## What to produce:
Pull out all lines from the listing below in which the word "converged" appears.

## Dataset records:
[harmonic transition-state theory on rev-vdW-DF2] reaction Ru(dmpd)2* → Ru(CH3C(CH)CHC(CH2)CH3)(dmpd)* + H* on Ru(0001) precovered with 10.1 H per nm², 1.59 nm² cell, dmpd: 2,4-dimethylpentadienyl (remark: this method missed its lab check on clean surfaces' barriers; the barrier may be too high, as the path starts above the reactants' lowest state; the search may have missed a lower arrangement of the layer; only an estimate, as no saddle converged; may be too fast, as any rise to the separated fragments isn't counted): log10 of the forward rate constant in s⁻¹ (200 °C) = 9.4, log10 of the forward rate constant in s⁻¹ (300 °C) = 9.9, log10 of the forward rate constant in s⁻¹ (400 °C) = 10.3
[harmonic transition-state theory on r2SCAN+rVV10//rev-vdW-DF2] H atom transfer from adsorbed CH2CCHCCH to the Al-terminated RuAl(100) surface, leaving CHCCHCCH* (remark: the same calculation in rev-vdW-DF2 missed its lab check on barriers): log10 of the forward rate constant in s⁻¹ (200 °C) = 1.5, log10 of the forward rate constant in s⁻¹ (300 °C) = 3.5, log10 of the forward rate constant in s⁻¹ (400 °C) = 4.9, log10 of the backward rate constant in s⁻¹ (300 °C, per site at unit coverages) = 5.2, log10 of the reaction probability per collision from the gas (300 °C) = 0.0
[harmonic transition-state theory on optB88-vdW//rev-vdW-DF2] *CH2C(O)O → *CH2CO + *O over Cu(111) (remark: the same calculation in rev-vdW-DF2 missed its lab check on barriers): log10 of the forward rate constant in s⁻¹ (200 °C) = 4.6, log10 of the forward rate constant in s⁻¹ (300 °C) = 6.4, log10 of the forward rate constant in s⁻¹ (400 °C) = 7.5, log10 of the backward rate constant in s⁻¹ (300 °C, per site at unit coverages) = 12.9
[harmonic transition-state theory on RPBE//rev-vdW-DF2] *CH2CH(CH)O → *CH2CH(C)O + *H over Rh(211): log10 of the forward rate constant in s⁻¹ (200 °C) = 9.7, log10 of the forward rate constant in s⁻¹ (300 °C) = 10.4, log10 of the forward rate constant in s⁻¹ (400 °C) = 10.9, log10 of the backward rate constant in s⁻¹ (300 °C, per site at unit coverages) = 3.5
[harmonic transition-state theory on rev-vdW-DF2] MoF* + H* → Mo* + HF* step on the Si-terminated (110) facet of Mo5Si3 (remark: this method missed its lab check on barriers; the saddle is only one stage's, and another may be higher; DFT didn't follow the whole path; the saddle is mainly another motion than the bond's breaking): log10 of the forward rate constant in s⁻¹ (200 °C, per site at unit coverages) = -11.1, log10 of the forward rate constant in s⁻¹ (300 °C, per site at unit coverages) = -6.5, log10 of the forward rate constant in s⁻¹ (400 °C, per site at unit coverages) = -3.3, log10 of the backward rate constant in s⁻¹ (300 °C, per site at unit coverages) = 12.8
[harmonic transition-state theory on r2SCAN+rVV10//rev-vdW-DF2] CCC* → C2* + C* on Ir(211) (remark: the same calculation in rev-vdW-DF2 missed its lab check on barriers; the barrier may be too low, as DFT didn't follow the whole path): log10 of the forward rate constant in s⁻¹ (200 °C) = -0.4, log10 of the forward rate constant in s⁻¹ (300 °C) = 1.9, log10 of the forward rate constant in s⁻¹ (400 °C) = 3.6, log10 of the backward rate constant in s⁻¹ (300 °C, per site at unit coverages) = -6.0
[harmonic transition-state theory on r2SCAN+rVV10//rev-vdW-DF2] splitting of CCCHCHCHCC* into co-products CHCHCC* and CHCC* on the (110) face of molybdenum (remark: the same calculation in rev-vdW-DF2 missed its lab check on barriers): log10 of the forward rate constant in s⁻¹ (200 °C) = 1.8, log10 of the forward rate constant in s⁻¹ (300 °C) = 3.8, log10 of the forward rate constant in s⁻¹ (400 °C) = 5.2, log10 of the backward rate constant in s⁻¹ (300 °C, per site at unit coverages) = 0.4
[harmonic transition-state theory on optB88-vdW//rev-vdW-DF2] reaction AlH3(N(CH3)3)* → AlH2(N(CH3)3)* + H* on Al-terminated θ-CuAl2(001) precovered with 8.2 Cl per nm², lateral cell area: 1.46 nm² (remark: the same calculation in rev-vdW-DF2 missed its lab check on clean surfaces' barriers; the surface itself rearranges; the saddle has no imaginary mode on a rigid slab; the layer rearranges into a higher form than its reference, and a lower one may exist; may be too fast, as any rise to the separated fragments isn't counted): log10 of the forward rate constant in s⁻¹ (200 °C) = 7.3, log10 of the forward rate constant in s⁻¹ (300 °C) = 8.3, log10 of the forward rate constant in s⁻¹ (400 °C) = 9.1
[harmonic transition-state theory on r2SCAN+rVV10//rev-vdW-DF2] splitting of CH3OH* into CH3* and OH* on the Mo3Si(110) surface with silicon as the outermost layer (remark: the same calculation in rev-vdW-DF2 missed its lab check on barriers): log10 of the forward rate constant in s⁻¹ (200 °C) = -2.4, log10 of the forward rate constant in s⁻¹ (300 °C) = 0.4, log10 of the forward rate constant in s⁻¹ (400 °C) = 2.3, log10 of the backward rate constant in s⁻¹ (300 °C, per site at unit coverages) = -11.1, log10 of the reaction probability per collision from the gas (300 °C) = -9.2
[harmonic transition-state theory on RPBE//rev-vdW-DF2] the reaction Ti(C6H6)* → Ti* + C6H6* on Si-terminated C49-TiSi2(021) (axes a < c < b) (remark: only an estimate, as no saddle converged): log10 of the forward rate constant in s⁻¹ (200 °C) = -4.2, log10 of the forward rate constant in s⁻¹ (300 °C) = -1.1, log10 of the forward rate constant in s⁻¹ (400 °C) = 1.2, log10 of the backward rate constant in s⁻¹ (300 °C, per site at unit coverages) = 8.9
[harmonic transition-state theory on r2SCAN+rVV10//rev-vdW-DF2] AlH(N(CH3)3)* → AlH* + N(CH3)3* on Al/Rh-terminated RhAl(110) (remark: the same calculation in rev-vdW-DF2 missed its lab check on barriers; further bonds break past the saddle): log10 of the forward rate constant in s⁻¹ (200 °C) = -0.4, log10 of the forward rate constant in s⁻¹ (300 °C) = 2.2, log10 of the forward rate constant in s⁻¹ (400 °C) = 4.0, log10 of the backward rate constant in s⁻¹ (300 °C, per site at unit coverages) = 6.1
[harmonic transition-state theory on RPBE//rev-vdW-DF2] CNH* → CN* + H* on Si-terminated TiSi(210) (b < c < a): log10 of the forward rate constant in s⁻¹ (200 °C) = 5.8, log10 of the forward rate constant in s⁻¹ (300 °C) = 7.3, log10 of the forward rate constant in s⁻¹ (400 °C) = 8.3, log10 of the backward rate constant in s⁻¹ (300 °C, per site at unit coverages) = 6.5
[harmonic transition-state theory on optB88-vdW//rev-vdW-DF2] splitting of Al(C2H5)2F* into Al(C2H5)F* and C2H5* on the Al3Ta(110) surface with aluminum as the outermost layer (remark: the same calculation in rev-vdW-DF2 missed its lab check on barriers): log10 of the forward rate constant in s⁻¹ (200 °C) = 11.6, log10 of the forward rate constant in s⁻¹ (300 °C) = 12.1, log10 of the forward rate constant in s⁻¹ (400 °C) = 12.4, log10 of the backward rate constant in s⁻¹ (300 °C, per site at unit coverages) = 13.1, log10 of the reaction probability per collision from the gas (300 °C) = 0.0
[harmonic transition-state theory on RPBE//rev-vdW-DF2] *SiI3CH2CHCH2 → *SiI2CH2CHCH2 + *I on the Co/Si-terminated CoSi(100) facet: log10 of the forward rate constant in s⁻¹ (200 °C) = 9.9, log10 of the forward rate constant in s⁻¹ (300 °C) = 10.3, log10 of the forward rate constant in s⁻¹ (400 °C) = 10.7, log10 of the reaction probability per collision from the gas (300 °C) = -5.3
[harmonic transition-state theory on rev-vdW-DF2] the reaction CH3C(C)CH2* → CH3C(C)CH* + H* on W(110) (remark: this method missed its lab check on barriers): log10 of the forward rate constant in s⁻¹ (200 °C) = 10.4, log10 of the forward rate constant in s⁻¹ (300 °C) = 10.9, log10 of the forward rate constant in s⁻¹ (400 °C) = 11.3, log10 of the backward rate constant in s⁻¹ (300 °C, per site at unit coverages) = 4.5
[harmonic transition-state theory on RPBE//rev-vdW-DF2] the reaction CH3N(CH2)CCH2* → CH2CN(CH2)CH2* + H* on Si-terminated NiSi2(111) (remark: the barrier may be too low, as DFT didn't follow the whole path): log10 of the forward rate constant in s⁻¹ (200 °C) = 2.7, log10 of the forward rate constant in s⁻¹ (300 °C) = 4.4, log10 of the forward rate constant in s⁻¹ (400 °C) = 5.6, log10 of the backward rate constant in s⁻¹ (300 °C, per site at unit coverages) = 4.2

## Answer to this task:
[harmonic transition-state theory on rev-vdW-DF2] reaction Ru(dmpd)2* → Ru(CH3C(CH)CHC(CH2)CH3)(dmpd)* + H* on Ru(0001) precovered with 10.1 H per nm², 1.59 nm² cell, dmpd: 2,4-dimethylpentadienyl (remark: this method missed its lab check on clean surfaces' barriers; the barrier may be too high, as the path starts above the reactants' lowest state; the search may have missed a lower arrangement of the layer; only an estimate, as no saddle converged; may be too fast, as any rise to the separated fragments isn't counted): log10 of the forward rate constant in s⁻¹ (200 °C) = 9.4, log10 of the forward rate constant in s⁻¹ (300 °C) = 9.9, log10 of the forward rate constant in s⁻¹ (400 °C) = 10.3
[harmonic transition-state theory on RPBE//rev-vdW-DF2] the reaction Ti(C6H6)* → Ti* + C6H6* on Si-terminated C49-TiSi2(021) (axes a < c < b) (remark: only an estimate, as no saddle converged): log10 of the forward rate constant in s⁻¹ (200 °C) = -4.2, log10 of the forward rate constant in s⁻¹ (300 °C) = -1.1, log10 of the forward rate constant in s⁻¹ (400 °C) = 1.2, log10 of the backward rate constant in s⁻¹ (300 °C, per site at unit coverages) = 8.9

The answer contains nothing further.